**To do**: Using the data below, work out how many lines contain "adsorbate", and report only that number.

**Data**:

—————

Compound & System & Theory & Remark & Hafnium 4f7/2 ionisation energy referred to the adsorbate-free surface's vacuum level after calibration against a single measured line [eV] \\
\hline
hydroxylated monoclinic HfO2(-111), with 2.3 terminal OH and 2.3 bridging OH per nm² & surface Hf atom (bonded to 7 O; 1.8 Å below the adsorbate-free surface's top heavy atom) beside reacted BuPO3H2 (split into C4H10O3P (on Hf) and H (on O)), coverage 0.76 per nm² & HSE06 ΔSCF on r²SCAN+rVV10 geometries & its lab check passed, but had no case like this; its calibration, in a metal, may not carry over; other products may be lower; less sure for a transition metal in a compound & 21.46 \\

—————

**Task answer**: 2